* _WHAT YOU HAVE TO DO_
Could you please count how many lines in the data below hold the string "rhombohedral"? Reply with only the number.

Records from a data collection:
========
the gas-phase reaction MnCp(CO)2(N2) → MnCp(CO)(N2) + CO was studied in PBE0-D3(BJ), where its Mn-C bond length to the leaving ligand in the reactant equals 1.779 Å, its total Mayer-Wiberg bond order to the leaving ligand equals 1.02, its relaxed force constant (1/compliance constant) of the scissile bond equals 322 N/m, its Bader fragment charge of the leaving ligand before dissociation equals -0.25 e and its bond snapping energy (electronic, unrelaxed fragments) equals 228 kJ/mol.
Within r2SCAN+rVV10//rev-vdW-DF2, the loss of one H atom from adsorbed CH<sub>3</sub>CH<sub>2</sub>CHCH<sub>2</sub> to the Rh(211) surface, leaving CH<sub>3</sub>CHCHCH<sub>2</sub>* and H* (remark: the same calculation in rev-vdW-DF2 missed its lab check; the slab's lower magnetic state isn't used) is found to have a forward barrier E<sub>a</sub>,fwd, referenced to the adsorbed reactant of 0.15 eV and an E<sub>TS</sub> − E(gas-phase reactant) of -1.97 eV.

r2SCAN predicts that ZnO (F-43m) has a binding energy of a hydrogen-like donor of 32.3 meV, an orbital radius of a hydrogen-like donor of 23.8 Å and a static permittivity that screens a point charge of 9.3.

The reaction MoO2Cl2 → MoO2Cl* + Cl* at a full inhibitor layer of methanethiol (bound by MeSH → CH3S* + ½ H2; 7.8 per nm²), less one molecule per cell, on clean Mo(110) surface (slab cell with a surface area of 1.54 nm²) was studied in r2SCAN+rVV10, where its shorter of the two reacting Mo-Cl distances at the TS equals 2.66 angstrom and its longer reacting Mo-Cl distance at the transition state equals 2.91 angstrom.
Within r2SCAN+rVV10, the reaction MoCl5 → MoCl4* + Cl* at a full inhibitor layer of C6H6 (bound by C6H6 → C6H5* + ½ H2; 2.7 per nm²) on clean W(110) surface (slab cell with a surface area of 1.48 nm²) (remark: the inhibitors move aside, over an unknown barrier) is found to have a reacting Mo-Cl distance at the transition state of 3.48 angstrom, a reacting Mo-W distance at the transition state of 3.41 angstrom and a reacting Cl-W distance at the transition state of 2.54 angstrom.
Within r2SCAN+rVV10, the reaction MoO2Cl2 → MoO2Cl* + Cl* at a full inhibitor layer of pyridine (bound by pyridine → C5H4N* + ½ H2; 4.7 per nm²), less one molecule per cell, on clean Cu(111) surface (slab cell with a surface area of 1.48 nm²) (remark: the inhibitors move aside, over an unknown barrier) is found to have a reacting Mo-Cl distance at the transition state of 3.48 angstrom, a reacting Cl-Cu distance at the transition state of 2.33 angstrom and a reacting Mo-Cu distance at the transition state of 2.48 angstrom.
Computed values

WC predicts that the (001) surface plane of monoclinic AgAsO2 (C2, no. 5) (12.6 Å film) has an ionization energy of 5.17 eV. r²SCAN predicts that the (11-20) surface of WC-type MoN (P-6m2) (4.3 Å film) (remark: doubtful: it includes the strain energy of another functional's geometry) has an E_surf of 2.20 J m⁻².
========
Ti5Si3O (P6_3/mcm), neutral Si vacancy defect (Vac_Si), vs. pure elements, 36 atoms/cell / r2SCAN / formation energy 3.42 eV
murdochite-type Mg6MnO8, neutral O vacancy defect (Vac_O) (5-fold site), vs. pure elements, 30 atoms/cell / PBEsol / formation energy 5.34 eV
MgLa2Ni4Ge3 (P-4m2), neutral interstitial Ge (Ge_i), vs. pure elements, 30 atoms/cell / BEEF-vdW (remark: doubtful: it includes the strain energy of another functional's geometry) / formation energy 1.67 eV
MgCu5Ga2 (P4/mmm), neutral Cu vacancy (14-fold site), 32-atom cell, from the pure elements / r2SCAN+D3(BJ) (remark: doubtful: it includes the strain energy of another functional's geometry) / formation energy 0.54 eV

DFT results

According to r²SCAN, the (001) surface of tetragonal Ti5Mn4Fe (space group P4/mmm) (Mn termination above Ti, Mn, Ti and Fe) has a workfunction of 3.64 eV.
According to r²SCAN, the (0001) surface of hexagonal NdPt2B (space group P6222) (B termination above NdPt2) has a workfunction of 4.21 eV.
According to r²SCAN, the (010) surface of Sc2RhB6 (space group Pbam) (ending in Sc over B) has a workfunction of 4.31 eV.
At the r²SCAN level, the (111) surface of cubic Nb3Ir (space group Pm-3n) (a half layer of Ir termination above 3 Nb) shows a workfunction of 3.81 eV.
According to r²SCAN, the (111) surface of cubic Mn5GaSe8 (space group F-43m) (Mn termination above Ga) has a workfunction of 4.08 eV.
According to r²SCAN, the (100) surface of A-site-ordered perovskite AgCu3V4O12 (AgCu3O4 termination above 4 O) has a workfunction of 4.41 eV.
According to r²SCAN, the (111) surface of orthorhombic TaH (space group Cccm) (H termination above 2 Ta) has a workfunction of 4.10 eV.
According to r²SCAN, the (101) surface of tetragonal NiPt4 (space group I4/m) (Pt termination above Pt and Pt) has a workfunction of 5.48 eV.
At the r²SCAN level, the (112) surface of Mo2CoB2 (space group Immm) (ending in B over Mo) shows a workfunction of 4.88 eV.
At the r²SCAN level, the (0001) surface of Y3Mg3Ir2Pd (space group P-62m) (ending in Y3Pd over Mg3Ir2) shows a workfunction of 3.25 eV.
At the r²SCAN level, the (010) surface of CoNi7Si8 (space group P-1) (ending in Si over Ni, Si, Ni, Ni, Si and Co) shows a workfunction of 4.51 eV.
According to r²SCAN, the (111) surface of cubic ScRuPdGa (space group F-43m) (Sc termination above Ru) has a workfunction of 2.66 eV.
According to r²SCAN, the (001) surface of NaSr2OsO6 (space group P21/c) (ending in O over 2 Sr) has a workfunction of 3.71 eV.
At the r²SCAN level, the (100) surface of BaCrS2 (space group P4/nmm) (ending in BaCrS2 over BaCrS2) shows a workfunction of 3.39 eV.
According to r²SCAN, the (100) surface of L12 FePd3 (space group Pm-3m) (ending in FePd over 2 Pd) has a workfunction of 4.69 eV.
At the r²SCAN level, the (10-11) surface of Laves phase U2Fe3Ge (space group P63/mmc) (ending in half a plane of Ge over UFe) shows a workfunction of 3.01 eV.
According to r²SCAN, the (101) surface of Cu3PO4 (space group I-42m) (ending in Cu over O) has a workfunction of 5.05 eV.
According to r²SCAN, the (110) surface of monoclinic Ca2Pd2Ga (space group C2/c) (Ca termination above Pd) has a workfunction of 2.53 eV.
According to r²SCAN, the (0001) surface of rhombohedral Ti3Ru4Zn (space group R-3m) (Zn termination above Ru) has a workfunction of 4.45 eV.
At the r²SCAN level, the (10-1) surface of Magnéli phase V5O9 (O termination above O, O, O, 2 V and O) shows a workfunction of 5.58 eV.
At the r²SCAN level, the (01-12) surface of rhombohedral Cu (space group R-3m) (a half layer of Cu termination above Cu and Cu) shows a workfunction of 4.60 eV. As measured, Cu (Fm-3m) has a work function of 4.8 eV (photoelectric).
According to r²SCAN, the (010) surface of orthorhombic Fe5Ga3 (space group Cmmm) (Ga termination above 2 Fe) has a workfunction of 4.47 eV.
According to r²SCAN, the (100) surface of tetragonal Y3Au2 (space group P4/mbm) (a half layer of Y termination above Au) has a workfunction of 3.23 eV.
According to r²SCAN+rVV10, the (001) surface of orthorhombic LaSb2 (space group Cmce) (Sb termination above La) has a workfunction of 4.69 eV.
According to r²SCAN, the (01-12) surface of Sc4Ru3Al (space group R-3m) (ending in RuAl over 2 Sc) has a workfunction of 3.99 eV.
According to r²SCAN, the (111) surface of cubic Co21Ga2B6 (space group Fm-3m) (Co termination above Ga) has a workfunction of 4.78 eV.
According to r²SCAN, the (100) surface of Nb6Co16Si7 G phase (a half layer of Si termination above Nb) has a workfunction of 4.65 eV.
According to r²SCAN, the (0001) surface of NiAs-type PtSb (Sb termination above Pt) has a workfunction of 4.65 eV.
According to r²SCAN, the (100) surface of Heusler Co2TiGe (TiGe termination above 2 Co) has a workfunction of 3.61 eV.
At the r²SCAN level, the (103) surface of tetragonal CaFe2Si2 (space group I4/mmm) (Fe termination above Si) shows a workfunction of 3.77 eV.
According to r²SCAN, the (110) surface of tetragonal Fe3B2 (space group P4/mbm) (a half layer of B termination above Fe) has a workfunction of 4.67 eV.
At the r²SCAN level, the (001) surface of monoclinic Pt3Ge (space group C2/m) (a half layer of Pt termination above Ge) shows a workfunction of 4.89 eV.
========
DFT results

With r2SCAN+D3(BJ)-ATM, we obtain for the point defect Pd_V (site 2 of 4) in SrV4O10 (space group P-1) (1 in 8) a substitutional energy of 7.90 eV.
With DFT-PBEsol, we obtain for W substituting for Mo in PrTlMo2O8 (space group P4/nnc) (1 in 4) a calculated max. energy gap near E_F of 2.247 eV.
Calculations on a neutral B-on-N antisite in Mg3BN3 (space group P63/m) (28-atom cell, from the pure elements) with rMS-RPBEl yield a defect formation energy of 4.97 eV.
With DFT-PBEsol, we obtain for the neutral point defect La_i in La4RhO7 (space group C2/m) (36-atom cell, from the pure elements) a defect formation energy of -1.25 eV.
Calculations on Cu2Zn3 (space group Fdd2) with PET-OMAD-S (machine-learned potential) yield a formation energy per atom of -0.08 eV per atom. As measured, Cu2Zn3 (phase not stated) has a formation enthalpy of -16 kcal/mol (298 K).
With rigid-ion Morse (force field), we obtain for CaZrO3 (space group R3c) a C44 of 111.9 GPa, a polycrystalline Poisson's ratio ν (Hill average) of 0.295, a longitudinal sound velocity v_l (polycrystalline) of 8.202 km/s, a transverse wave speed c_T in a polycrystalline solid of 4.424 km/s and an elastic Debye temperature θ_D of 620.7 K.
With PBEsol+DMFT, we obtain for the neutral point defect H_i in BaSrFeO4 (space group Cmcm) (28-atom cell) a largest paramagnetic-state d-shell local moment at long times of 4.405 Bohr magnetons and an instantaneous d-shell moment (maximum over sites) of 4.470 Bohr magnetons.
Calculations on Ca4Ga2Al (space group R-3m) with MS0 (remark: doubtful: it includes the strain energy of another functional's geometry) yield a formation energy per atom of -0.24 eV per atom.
========
* _FINAL ANSWER_
2